Look through the data below for the line with "When cristobalite-type BAsO4" and the line with "We ran HSE06", then output those two and all lines in between, exactly as written.

Data extracts Block Start

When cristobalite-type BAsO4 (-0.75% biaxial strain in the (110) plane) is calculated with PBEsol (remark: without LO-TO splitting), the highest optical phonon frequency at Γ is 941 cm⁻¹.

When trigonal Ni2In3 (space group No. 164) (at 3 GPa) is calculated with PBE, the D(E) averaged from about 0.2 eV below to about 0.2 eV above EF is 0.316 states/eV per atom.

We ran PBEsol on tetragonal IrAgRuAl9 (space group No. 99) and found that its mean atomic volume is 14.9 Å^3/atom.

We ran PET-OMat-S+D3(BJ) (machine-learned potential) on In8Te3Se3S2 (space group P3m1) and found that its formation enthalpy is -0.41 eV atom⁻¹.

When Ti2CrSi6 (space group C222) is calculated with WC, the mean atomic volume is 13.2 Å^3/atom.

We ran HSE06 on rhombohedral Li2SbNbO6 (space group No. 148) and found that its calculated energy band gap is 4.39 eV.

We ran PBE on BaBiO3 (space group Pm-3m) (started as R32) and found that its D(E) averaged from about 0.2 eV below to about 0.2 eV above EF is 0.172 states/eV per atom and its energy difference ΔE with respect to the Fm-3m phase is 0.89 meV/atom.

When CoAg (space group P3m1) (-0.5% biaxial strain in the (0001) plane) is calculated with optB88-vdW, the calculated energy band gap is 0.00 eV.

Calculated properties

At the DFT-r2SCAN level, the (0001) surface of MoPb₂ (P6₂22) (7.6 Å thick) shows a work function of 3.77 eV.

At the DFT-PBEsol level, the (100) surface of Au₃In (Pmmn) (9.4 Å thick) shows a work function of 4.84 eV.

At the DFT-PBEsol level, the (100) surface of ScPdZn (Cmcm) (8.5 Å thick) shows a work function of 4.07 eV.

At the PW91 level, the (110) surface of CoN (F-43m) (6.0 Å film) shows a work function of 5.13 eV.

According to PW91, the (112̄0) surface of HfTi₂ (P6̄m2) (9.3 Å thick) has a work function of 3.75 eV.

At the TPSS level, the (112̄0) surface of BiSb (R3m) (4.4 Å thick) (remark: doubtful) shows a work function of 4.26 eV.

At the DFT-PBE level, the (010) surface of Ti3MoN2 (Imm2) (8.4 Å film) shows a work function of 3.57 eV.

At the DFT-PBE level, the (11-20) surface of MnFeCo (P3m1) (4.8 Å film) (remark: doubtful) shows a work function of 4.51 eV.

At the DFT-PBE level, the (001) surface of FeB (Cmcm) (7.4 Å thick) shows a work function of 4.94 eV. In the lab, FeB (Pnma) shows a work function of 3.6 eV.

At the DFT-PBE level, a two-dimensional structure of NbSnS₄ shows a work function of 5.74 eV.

Data extracts Block End
Data extracts Block Start

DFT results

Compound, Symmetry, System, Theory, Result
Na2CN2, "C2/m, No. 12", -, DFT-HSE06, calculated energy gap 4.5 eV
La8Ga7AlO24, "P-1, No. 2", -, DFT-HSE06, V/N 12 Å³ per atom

Data extracts Block End
Data extracts Block Start

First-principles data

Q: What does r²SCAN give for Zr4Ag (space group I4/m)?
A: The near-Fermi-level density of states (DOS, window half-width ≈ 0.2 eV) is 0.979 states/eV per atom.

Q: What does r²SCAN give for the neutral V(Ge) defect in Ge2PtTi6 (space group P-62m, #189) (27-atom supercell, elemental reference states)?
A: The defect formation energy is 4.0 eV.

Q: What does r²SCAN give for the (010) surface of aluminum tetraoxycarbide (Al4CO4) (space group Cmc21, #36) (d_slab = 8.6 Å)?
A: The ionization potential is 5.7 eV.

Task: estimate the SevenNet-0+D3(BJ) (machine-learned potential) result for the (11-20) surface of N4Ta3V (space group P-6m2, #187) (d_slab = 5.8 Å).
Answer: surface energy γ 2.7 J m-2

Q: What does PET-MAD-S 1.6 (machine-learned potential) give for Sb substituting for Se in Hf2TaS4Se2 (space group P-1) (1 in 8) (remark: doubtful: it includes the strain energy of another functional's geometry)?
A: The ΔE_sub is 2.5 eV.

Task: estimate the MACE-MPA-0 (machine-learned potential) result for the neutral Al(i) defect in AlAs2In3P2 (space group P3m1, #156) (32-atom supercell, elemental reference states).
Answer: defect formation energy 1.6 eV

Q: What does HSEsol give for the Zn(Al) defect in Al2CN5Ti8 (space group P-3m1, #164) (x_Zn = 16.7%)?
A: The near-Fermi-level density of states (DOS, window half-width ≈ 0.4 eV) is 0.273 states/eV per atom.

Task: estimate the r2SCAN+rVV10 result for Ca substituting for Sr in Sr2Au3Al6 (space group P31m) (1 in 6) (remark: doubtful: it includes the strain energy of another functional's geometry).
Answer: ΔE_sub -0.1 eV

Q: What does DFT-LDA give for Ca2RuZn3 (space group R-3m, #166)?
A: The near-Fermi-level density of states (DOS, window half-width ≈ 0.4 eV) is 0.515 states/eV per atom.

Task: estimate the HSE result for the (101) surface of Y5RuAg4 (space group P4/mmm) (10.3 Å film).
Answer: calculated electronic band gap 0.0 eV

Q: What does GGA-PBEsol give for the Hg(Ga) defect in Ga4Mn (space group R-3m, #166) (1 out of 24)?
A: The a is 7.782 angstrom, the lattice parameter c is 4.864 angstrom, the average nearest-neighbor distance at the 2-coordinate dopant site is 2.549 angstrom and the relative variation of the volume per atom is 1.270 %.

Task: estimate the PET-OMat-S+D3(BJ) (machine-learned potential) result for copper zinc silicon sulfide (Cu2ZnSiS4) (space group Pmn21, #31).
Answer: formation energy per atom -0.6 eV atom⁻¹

Data extracts Block End

## Result of this task
When cristobalite-type BAsO4 (-0.75% biaxial strain in the (110) plane) is calculated with PBEsol (remark: without LO-TO splitting), the highest optical phonon frequency at Γ is 941 cm⁻¹.

When trigonal Ni2In3 (space group No. 164) (at 3 GPa) is calculated with PBE, the D(E) averaged from about 0.2 eV below to about 0.2 eV above EF is 0.316 states/eV per atom.

We ran PBEsol on tetragonal IrAgRuAl9 (space group No. 99) and found that its mean atomic volume is 14.9 Å^3/atom.

We ran PET-OMat-S+D3(BJ) (machine-learned potential) on In8Te3Se3S2 (space group P3m1) and found that its formation enthalpy is -0.41 eV atom⁻¹.

When Ti2CrSi6 (space group C222) is calculated with WC, the mean atomic volume is 13.2 Å^3/atom.

We ran HSE06 on rhombohedral Li2SbNbO6 (space group No. 148) and found that its calculated energy band gap is 4.39 eV.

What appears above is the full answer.